- _REQUIRED ACTION_:
Please reproduce all of the lines below, word for word and in full.

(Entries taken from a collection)
When In(Ga) in CuAu-ordered GaSb0.5As0.5 in No. 115 (substituted fraction x = 1/16) is calculated with r2SCAN meta-GGA, the ΔE_sub is 0.16 eV.
When As(S) (site 1 of 5) in Hf3S5Se in No. 156 (substituted fraction x = 1/20) is calculated with PET-OMat-S+D3(BJ) (machine-learned potential), the ΔE_sub is 2.82 eV.
We ran r2SCAN+rVV10 on Sr(Ba) in ThCr2Si2-type BaPd2As2 in No. 139 (substituted fraction x = 1/5) (remark: doubtful: it includes the strain energy of another functional's geometry) and found that its ΔE_sub is 0.00 eV.
When As(S) (site 5 of 6) in MgZn2S3 in No. 156 (substituted fraction x = 1/24) is calculated with MACE-MPA-0 (machine-learned potential), the ΔE_sub is 2.81 eV.
When Fe(Ti) in SrTiO3 in No. 160 (substituted fraction x = 1/7) is calculated with revPBE (remark: doubtful: it includes the strain energy of another functional's geometry), the ΔE_sub is 6.39 eV.
We ran SevenNet-l3i5 (machine-learned potential) on In substituting for Al (site 3 of 3) in BaSrAl8 in C2/m (1 in 24) (remark: doubtful) and found that its ΔE_sub is -0.06 eV.
When Hg(Cu) in stannite-type Cu2ZnSnSe4 (substituted fraction x = 1/8) is calculated with DFT (PBEsol), the ΔE_sub is 0.51 eV.
We ran PBE+D4 on Bi(Te) in trigonal Te in No. 154 (substituted fraction x = 1/27) (remark: doubtful: it includes the strain energy of another functional's geometry) and found that its ΔE_sub is -0.21 eV.
When Sb(Ge) (next to 6 Pd and 3 Ti) in TiPdGe in No. 189 (substituted fraction x = 1/9) is calculated with MS2 (remark: doubtful: it includes the strain energy of another functional's geometry), the ΔE_sub is 0.50 eV.
When Cd(Li) in LiPt6Pd in No. 123 (substituted fraction x = 1/4) is calculated with PET-OMAD-S (machine-learned potential), the ΔE_sub is 0.98 eV.
When Nb(Ti) (site 3 of 3) in TiSiC2 in No. 156 (substituted fraction x = 1/9) is calculated with DFT (PBEsol), the ΔE_sub is 0.51 eV.
We ran r2SCAN meta-GGA on Ag(Pt) in half-Heusler YPtBi (substituted fraction x = 1/8) (remark: doubtful) and found that its ΔE_sub is 2.22 eV.
When Br(I) in cubic double perovskite Ba2AgO6I (substituted fraction x = 1/4) is calculated with DFT (PBEsol), the ΔE_sub is 3.68 eV.
We ran DFT (PBE) on Ge(As) in ordered GaAs0.25P0.75 in No. 215 (substituted fraction x = 1/4) (remark: doubtful: it includes the strain energy of another functional's geometry) and found that its ΔE_sub is 1.41 eV.
We ran DFT (PBEsol) on As substituting for Ge in SiGe in R-3m (1 in 14) (remark: doubtful) and found that its ΔE_sub is 0.43 eV.
We ran DFT (PBEsol) on Ta substituting for Hf in TiHfCN in R3m (1 in 7) and found that its ΔE_sub is 0.91 eV.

DFT results

A substitutional Tc impurity at the Hf site in m-HfO₂ (M_tot = 2 μ_B at q = +1, M_tot = 3 μ_B at q = 0) was studied in HISS (remark: the host also self-traps holes; from an extrapolated curve; such barriers missed their lab check, and real ones can be far lower), where its hole capture barrier E_b (classical, CCD, initial charge state q = 0) equals 0.13 eV.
First-principles data

- tetragonal FeKOF$_2$ in P4/mmm: GGA-PBE formation energy from the elements -2.08 eV per atom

NiAlF$_{5}$ in Immm, orthorhombic
functional: r2SCAN+U
volume: 11.3 Å³/atom

MnFeF5 in Cc
functional: r2SCAN+U
volume: 11.9 Å³/atom

Ba$_{4}$Sr$_{2}$Ta$_{2}$O$_{11}$ in Amm2, orthorhombic
functional: DFT-HSE06
volume: 17.4 Å³/atom

Ca3CrS4 in Cmce
functional: r2SCAN+rVV10
volume: 21.4 Å³/atom

Cs$_{4}$CaCl$_{6}$ in R$\bar{3}$c, rhombohedral
functional: r2SCAN+rVV10
volume: 36.0 Å³/atom

Dy4Au9In3 in Pm-3m, no spin
functional: DFT-PBE
volume: 21.1 Å³/atom

BiMnO$_{3}$ in P2$_{1}$/c, monoclinic
functional: r2SCAN+U
volume: 12.3 Å³/atom

CsFeWO$_{5}$ in C222$_{1}$, orthorhombic
functional: DFT-PBE
volume: 24.2 Å³/atom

- _OUTPUT OF THE TASK_:
When In(Ga) in CuAu-ordered GaSb0.5As0.5 in No. 115 (substituted fraction x = 1/16) is calculated with r2SCAN meta-GGA, the ΔE_sub is 0.16 eV.
When As(S) (site 1 of 5) in Hf3S5Se in No. 156 (substituted fraction x = 1/20) is calculated with PET-OMat-S+D3(BJ) (machine-learned potential), the ΔE_sub is 2.82 eV.
We ran r2SCAN+rVV10 on Sr(Ba) in ThCr2Si2-type BaPd2As2 in No. 139 (substituted fraction x = 1/5) (remark: doubtful: it includes the strain energy of another functional's geometry) and found that its ΔE_sub is 0.00 eV.
When As(S) (site 5 of 6) in MgZn2S3 in No. 156 (substituted fraction x = 1/24) is calculated with MACE-MPA-0 (machine-learned potential), the ΔE_sub is 2.81 eV.
When Fe(Ti) in SrTiO3 in No. 160 (substituted fraction x = 1/7) is calculated with revPBE (remark: doubtful: it includes the strain energy of another functional's geometry), the ΔE_sub is 6.39 eV.
We ran SevenNet-l3i5 (machine-learned potential) on In substituting for Al (site 3 of 3) in BaSrAl8 in C2/m (1 in 24) (remark: doubtful) and found that its ΔE_sub is -0.06 eV.
When Hg(Cu) in stannite-type Cu2ZnSnSe4 (substituted fraction x = 1/8) is calculated with DFT (PBEsol), the ΔE_sub is 0.51 eV.
We ran PBE+D4 on Bi(Te) in trigonal Te in No. 154 (substituted fraction x = 1/27) (remark: doubtful: it includes the strain energy of another functional's geometry) and found that its ΔE_sub is -0.21 eV.
When Sb(Ge) (next to 6 Pd and 3 Ti) in TiPdGe in No. 189 (substituted fraction x = 1/9) is calculated with MS2 (remark: doubtful: it includes the strain energy of another functional's geometry), the ΔE_sub is 0.50 eV.
When Cd(Li) in LiPt6Pd in No. 123 (substituted fraction x = 1/4) is calculated with PET-OMAD-S (machine-learned potential), the ΔE_sub is 0.98 eV.
When Nb(Ti) (site 3 of 3) in TiSiC2 in No. 156 (substituted fraction x = 1/9) is calculated with DFT (PBEsol), the ΔE_sub is 0.51 eV.
We ran r2SCAN meta-GGA on Ag(Pt) in half-Heusler YPtBi (substituted fraction x = 1/8) (remark: doubtful) and found that its ΔE_sub is 2.22 eV.
When Br(I) in cubic double perovskite Ba2AgO6I (substituted fraction x = 1/4) is calculated with DFT (PBEsol), the ΔE_sub is 3.68 eV.
We ran DFT (PBE) on Ge(As) in ordered GaAs0.25P0.75 in No. 215 (substituted fraction x = 1/4) (remark: doubtful: it includes the strain energy of another functional's geometry) and found that its ΔE_sub is 1.41 eV.
We ran DFT (PBEsol) on As substituting for Ge in SiGe in R-3m (1 in 14) (remark: doubtful) and found that its ΔE_sub is 0.43 eV.
We ran DFT (PBEsol) on Ta substituting for Hf in TiHfCN in R3m (1 in 7) and found that its ΔE_sub is 0.91 eV.

DFT results

A substitutional Tc impurity at the Hf site in m-HfO₂ (M_tot = 2 μ_B at q = +1, M_tot = 3 μ_B at q = 0) was studied in HISS (remark: the host also self-traps holes; from an extrapolated curve; such barriers missed their lab check, and real ones can be far lower), where its hole capture barrier E_b (classical, CCD, initial charge state q = 0) equals 0.13 eV.
First-principles data

- tetragonal FeKOF$_2$ in P4/mmm: GGA-PBE formation energy from the elements -2.08 eV per atom

NiAlF$_{5}$ in Immm, orthorhombic
functional: r2SCAN+U
volume: 11.3 Å³/atom

MnFeF5 in Cc
functional: r2SCAN+U
volume: 11.9 Å³/atom

Ba$_{4}$Sr$_{2}$Ta$_{2}$O$_{11}$ in Amm2, orthorhombic
functional: DFT-HSE06
volume: 17.4 Å³/atom

Ca3CrS4 in Cmce
functional: r2SCAN+rVV10
volume: 21.4 Å³/atom

Cs$_{4}$CaCl$_{6}$ in R$\bar{3}$c, rhombohedral
functional: r2SCAN+rVV10
volume: 36.0 Å³/atom

Dy4Au9In3 in Pm-3m, no spin
functional: DFT-PBE
volume: 21.1 Å³/atom

BiMnO$_{3}$ in P2$_{1}$/c, monoclinic
functional: r2SCAN+U
volume: 12.3 Å³/atom

CsFeWO$_{5}$ in C222$_{1}$, orthorhombic
functional: DFT-PBE
volume: 24.2 Å³/atom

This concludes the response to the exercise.